> To do
Look through the data below for the line with "r²SCAN+rVV10 gives Cd3MnSe4" and the line with "According to PBE, RuCo3Si4", then output those two and all lines in between, exactly as written.

================

LaCo2Ga5 (010) [#71], d_slab = 10.2 Å
functional: DFT-r2SCAN
surface energy per unit area: 1.37 J/m²

RbK2Bi [#225], Sr_Rb, sublattice concentration 1/8
functional: PBEsol+D3
remark: doubtful
net spin magnetization integrated over the cell: 0.000 μB
largest single-site spin moment (m_max): 0.000 μB

VW (100) [#65], d_slab = 10.7 Å
functional: DFT-PBEsol
average nearest-neighbour interatomic distance: 2.575 Å
z_max − z_min of the slab's atomic positions: 8.976 Å
shortest interatomic distance d_min: 2.541 Å

rock-salt hafnium nitride [#225], Au_Hf, sublattice concentration 1/27
functional: DFT-PBEsol
DOS within ~0.4 eV of EF: 0.266 states/eV per atom

Ga3Al3PAs5 [#1], v_Ga (q = 0) (site 2 of 3), pure-element reservoirs, 24-atom supercell
functional: SCAN+rVV10
remark: doubtful: it includes the strain energy of another functional's geometry
defect formation energy: 3.52 eV

Ba3Au (110) [#63], d_slab = 12.6 Å
functional: DFT-r2SCAN
DOS within ~0.2 eV of EF: 1.243 states/eV per atom

AgAlGeSe4 [#82], v_Ge (q = 0), 35-atom supercell
functional: GW (G0W0 from r2SCAN)
calculated largest eigenvalue gap in the neighborhood of the Fermi level: 2.409 eV
calculated occupied-unoccupied gap: 2.409 eV
experiment: undoped AgAlGeSe4 (phase not stated): band gap 2.02 eV

CsTaAs2O8 [#12]
functional: r2SCAN+rVV10
remark: doubtful
hole eff. mass (directional harmonic avg.): 2.269 mₑ

orthorhombic indium tungstate (100), d_slab = 13.5 Å
functional: PET-MAD-S 1.6 (machine-learned potential)
surface energy per unit area: 0.38 J/m²

LaAgOSe [#129]
functional: r2SCAN+D4
calculated minimum vertical band gap: 1.703 eV

potassium chromium disulfide (10-10) [#164], d_slab = 12.4 Å
functional: r2SCAN+SOC
remark: doubtful: it includes the strain energy of another functional's geometry
surface energy per unit area: 0.49 J/m²

SrIrGe2 [#15], Ca_Sr, sublattice concentration 1/8
functional: DFT-PBEsol
DOS within ~0.4 eV of EF: 0.471 states/eV per atom

V2Se3 [#8], Ti_V (site 2 of 3), sublattice concentration 1/12
functional: vdW-DF2
remark: doubtful: the moment doesn't fit the electron count, so bands are partly filled on this k-mesh
calculated occupied-unoccupied gap: 0.000 eV

In2BPAs2 [Imm2]
functional: MN15-L
DOS within ~0.4 eV of EF: 0.045 states/eV per atom

LiPtPd2 [Cmmm]
functional: DFT-HSE06
DOS within ~0.4 eV of EF: 0.555 states/eV per atom

TiV2C2 (11-20) [#166], d_slab = 5.9 Å
functional: DFT-PBEsol
DOS within ~0.2 eV of EF: 0.609 states/eV per atom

Calculated properties

Compound & Space group & Functional & Calculated minimum direct band gap [eV] \\
\hline
triclinic BaFeH2P3O11 & P1 & HSE06 & 3.96 \\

r²SCAN+rVV10 gives Cd3MnSe4 in P3m1 a density of 5.35 g/cm³, an energy above competing phases of 14 meV/atom and a cohesive energy of 3.05 eV/atom.

GGA-PBEsol gives La2Ni2I in P21/m a resistivity at 300 K of 118.6 μΩ cm.

PBEsol with the coupling to phonons predicts that SrPtGe in P2_13, #198 has a Sommerfeld coefficient γ of 1.62 mJ/(mol K²).

r2SCAN meta-GGA predicts that Cs3TlF6 in P2_1/c, #14 has a density of 5.05 g/cm³, an energy above competing phases of -15 meV/atom and a cohesive energy of 3.59 eV/atom.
First-principles data

According to SevenNet-l3i5 (machine-learned potential), Hg2Zn5S6Se (R3m, rhombohedral) has a bulk modulus of 60 GPa.
According to PBE, RuCo3Si4 (R3, rhombohedral) (+2% biaxial strain in the (0001) plane, other dimensions held) has a density of states within about 0.2 eV of the Fermi level of 0.591 states/eV per atom, a spin polarisation near the Fermi level of -55.06 %, a largest spin moment on one atom of 0.305 μB, an energy relative to the unstrained cell of 12.92 meV/atom and a mean in-plane stress, positive in tension of 8.610 GPa.
At the PET-OMat-S (machine-learned potential) level, BaTeSe (Fmmm, orthorhombic) (remark: without LO-TO splitting) shows a highest zone-center phonon of 223 cm-1.
According to PBE, Co3Pt2Si10 (C2/m) has a density of states within about 0.4 eV of the Fermi level of 0.228 states/eV per atom.
According to MACE-MPA-0+D3(BJ) (machine-learned potential), LiH2N (Pccn, orthorhombic) has a formation energy of -0.6 eV/atom. In experiments on LiH2N (tetragonal, I-4), the formation enthalpy is -182 kJ/mol, or -0.472 eV/atom (298 K).
According to PBEsol, Mg2LaNi9 (R-3m, rhombohedral) has a volume of 13 Å³/atom.
According to LDA, Fe2Co2N (P4/mmm, tetragonal) (+1.6% biaxial strain in the (001) plane, other dimensions held) has a magnetic moment of 1.5 μB/atom.
At the PET-OMat-S+D3(BJ) (machine-learned potential) level, ZrSSe (P3m1) shows a bulk modulus of 40 GPa.
At the PBEsol level, FeIr3Ni2 (P3m1, trigonal) shows a density of states within about 0.2 eV of the Fermi level of 1.466 states/eV per atom.
According to PBEsol, InSc3O6 (Cm, monoclinic) has an electron effective mass of 0.56 m_e.
At the r²SCAN level, ordered Na0.5Li0.5NbO3 (R3, rhombohedral) (-1% biaxial strain in the (0001) plane) shows an electron effective mass of 1.23 m_e.
According to EAM (force field), Ni5Au2 (C2/m, monoclinic) (-2% biaxial strain in the (001) plane) has a volume of 12 Å³/atom.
Calculated properties

* ZrNbGa in P6₃/mmc, no. 194: r²SCAN net magnetic moment μ 0.0 μB per atom
* SrCu₄Ag in Cmmm, no. 65: r²SCAN net magnetic moment μ 0.0 μB per atom
* YIrGa₂ in Cmcm, no. 63: r²SCAN net magnetic moment μ 0.0 μB per atom
* YTiNbO₆ in Cm, no. 8: r²SCAN net magnetic moment μ 0.0 μB per atom
* LiMgP in P4/nmm, no. 129: r²SCAN net magnetic moment μ 0.0 μB per atom
* CsCu2S2 in I4/mmm: r²SCAN+rVV10 net magnetic moment μ 0.0 μB per atom
* Rb₂TlI₃ in P3̄m1, no. 164: r²SCAN net magnetic moment μ 0.0 μB per atom
* Be₄BN in I4₁/amd, no. 141: r²SCAN net magnetic moment μ 0.0 μB per atom
* Li₂TiTe₃ in C2/m, no. 12: r²SCAN net magnetic moment μ 0.0 μB per atom
* BaSrTi₂O₆ in Amm2, no. 38: r²SCAN+rVV10 net magnetic moment μ 0.0 μB per atom
* Sb2O2ClF in Cm: HSE06+D3 net magnetic moment μ 0.0 μB per atom
* LiBe₃AlS₅ in C222₁, no. 20: r²SCAN net magnetic moment μ 0.0 μB per atom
DFT results

Zr<sub>5</sub>Se<sub>8</sub> (Cm) by r2SCAN+rVV10 -> heat of formation -1.5 eV per atom
Y<sub>2</sub>Tc<sub>2</sub>C<sub>3</sub> (C2/m), (31-1) slab by r2SCAN -> vacuum work function 3.5 eV
B-site ordered inverse spinel NiFe<sub>2</sub>O<sub>4</sub> (P4<sub>1</sub>22) by r2SCAN+U -> calculated band-gap energy 2.1 eV
LaRh<sub>3</sub>Sb<sub>2</sub> (Pnma), element: Sb by r2SCAN, harmonic -> one-dimensional root-mean-square displacement of antimony at 298 K from r2SCAN 0.0935 Å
Computed values

formula, case, theory, remark, "ionisation energy (from the bulk band edge, mean of both faces) [eV]"
a free-standing (100) film of 6 cation layers cut from monoclinic (P21/c) ZrO2, with 1 H2O taken up on each face per 28 Å² cell, r²SCAN+rVV10, the same calculation in HSE06 missed its lab check; sensitive to the arrangement of H; the k-mesh can miss a band edge, 6.92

## orthorhombic Pt8Cu3AgGa4 [Immm]
PET-OMAD-S (machine-learned potential) results
formation energy from the elements: -0.46 eV atom⁻¹

## HfZrNbN2 [R3m]
AM05 results
remark: doubtful: it includes the strain energy of another functional's geometry
formation energy from the elements: -1.57 eV atom⁻¹

## K2SiP2 [Ibam]
DFT (PBEsol) results
volume per atom: 26.5 Å³ per atom

## Au3F8 [P21/c], O substituting for F (site 1 of 4), 6.25% O
optB88-vdW results
electronic density of states near the Fermi level (within about 0.4 eV): 0.284 states/eV per atom

## rhombohedral GaAlAsSb [R3m], As_Sb^{0} center (next to 1 Al and 3 Ga), 32-atom host supercell
hybrid DFT (HSE06) results
calculated maximum gap around the Fermi energy: 0.526 eV
calculated gap between the highest occupied and lowest unoccupied levels: 0.526 eV

## hexagonal Ti3ZnN (10-10) surface [P63/mmc], 9.8 Å slab
DFT (r2SCAN) results
calculated band gap Eg: 0.00 eV

## tetragonal Li2MgGeTe4 [I-4], Sb_Te center, 1 out of 16
hybrid DFT (HSE06) results
energy of substitution: 1.80 eV

## tetragonal Zr2PdAl [P4/mmm]
HSE12s results
remark: doubtful
avg. Fermi velocity vF: 4.320 10⁵ m/s

## tetragonal Y2Pd4GaSn3 [P-4m2]
optB88-vdW results
electronic density of states near the Fermi level (within about 0.4 eV): 0.516 states/eV per atom

## tetragonal FeAl3 (001) surface [P42/mnm], 9.4 Å slab
DFT (PBEsol) results
surface energy σ: 2.33 J m-2

## Ag2CdI4 [I-42m]
DFT (r2SCAN) results
direction-averaged hole mass mh (harmonic mean): 0.620 m0

## orthorhombic KCuO2 (100) surface [Cmcm], 4.5 Å slab
DFT (r2SCAN) results
VBM depth below vacuum: 3.45 eV

## cubic Y4Ir7Ge6 [Im-3m]
DFT (PBEsol) results
electronic density of states near the Fermi level (within about 0.4 eV): 0.385 states/eV per atom

## monoclinic WMo4Se10 [Cm], 2D form, 1-layer slab
rVV10 results
VBM depth below vacuum: 5.40 eV

## orthorhombic Zr2TiN [Immm], Ti_i^{0} center, 36-atom supercell, elemental reference states
DFT (r2SCAN) results
E_f: 4.03 eV

## rhombohedral Co5Cu2 (11-20) surface [R-3m], 6.2 Å slab
DFT (PBEsol) results
electronic density of states near the Fermi level (within about 0.2 eV): 0.999 states/eV per atom
electron spin polarization in an energy window around EF: -67.99 %
maximum local spin moment: 1.877 μ_B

DFT results

Calculations on the (100) surface of Rh1 Sn2 Sr1 Zn1 (P4/nmm) (9.1 Å film) with r2SCAN meta-GGA yield a work function of 3.8 eV.
Calculations on the (11-20) TiTaNb<sub>2</sub>C<sub>3</sub> surface (R3m, no. 160) (4.7 Å slab) with HSE03 yield a work function of 3.7 eV.
With r2SCAN meta-GGA, we obtain for the (110) ScVAu<sub>4</sub> surface (P4/mmm, no. 123) (9.7 Å slab) a work function of 4.3 eV.
With rev-vdW-DF2, we obtain for the (101) surface of TiTa4Nb5 (P4/mmm) (9.6 Å film) a work function of 3.9 eV.
With HSE06 hybrid DFT, we obtain for the (101) Nb<sub>4</sub>NiP surface (P4/mcc, no. 124) (5.8 Å slab) a work function of 4.0 eV.
With HSE06 hybrid DFT, we obtain for the (11-20) Ti<sub>3</sub>VC<sub>2</sub>Sb<sub>2</sub> surface (P3m1, no. 156) (6.4 Å slab) a work function of 4.0 eV.
Calculations on the (10-10) Fe<sub>2</sub>CoNi<sub>3</sub> surface (P-3m1, no. 164) (6.4 Å slab) with DFT (PBEsol) yield a work function of 4.7 eV.
With r2SCAN meta-GGA, we obtain for the (100) BaScSn surface (P4/nmm, no. 129) (7.4 Å slab) a work function of 3.0 eV.
Calculations on the (110) Sr<sub>2</sub>Rh<sub>3</sub>Sb<sub>4</sub> surface (Fmmm, no. 69) (10.3 Å slab) with r2SCAN meta-GGA yield a work function of 3.7 eV.
With DFT (PBEsol), we obtain for the (11-20) CsCrSe<sub>2</sub> surface (R-3m, no. 166) (5.8 Å slab) (remark: doubtful) a work function of 2.9 eV.
With rMS-RPBEl, we obtain for the (110) surface of WN (Pm-3m) (3.9 Å film) a work function of 3.6 eV. Experimentally, WN (phase not stated) has a work function of 5 eV.
With PBEsol+D3(BJ), we obtain for the (010) surface of InSn3Bi (P21/m) (6.0 Å film) a work function of 3.9 eV.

================

> Result for this exercise
r²SCAN+rVV10 gives Cd3MnSe4 in P3m1 a density of 5.35 g/cm³, an energy above competing phases of 14 meV/atom and a cohesive energy of 3.05 eV/atom.

GGA-PBEsol gives La2Ni2I in P21/m a resistivity at 300 K of 118.6 μΩ cm.

PBEsol with the coupling to phonons predicts that SrPtGe in P2_13, #198 has a Sommerfeld coefficient γ of 1.62 mJ/(mol K²).

r2SCAN meta-GGA predicts that Cs3TlF6 in P2_1/c, #14 has a density of 5.05 g/cm³, an energy above competing phases of -15 meV/atom and a cohesive energy of 3.59 eV/atom.
First-principles data

According to SevenNet-l3i5 (machine-learned potential), Hg2Zn5S6Se (R3m, rhombohedral) has a bulk modulus of 60 GPa.
According to PBE, RuCo3Si4 (R3, rhombohedral) (+2% biaxial strain in the (0001) plane, other dimensions held) has a density of states within about 0.2 eV of the Fermi level of 0.591 states/eV per atom, a spin polarisation near the Fermi level of -55.06 %, a largest spin moment on one atom of 0.305 μB, an energy relative to the unstrained cell of 12.92 meV/atom and a mean in-plane stress, positive in tension of 8.610 GPa.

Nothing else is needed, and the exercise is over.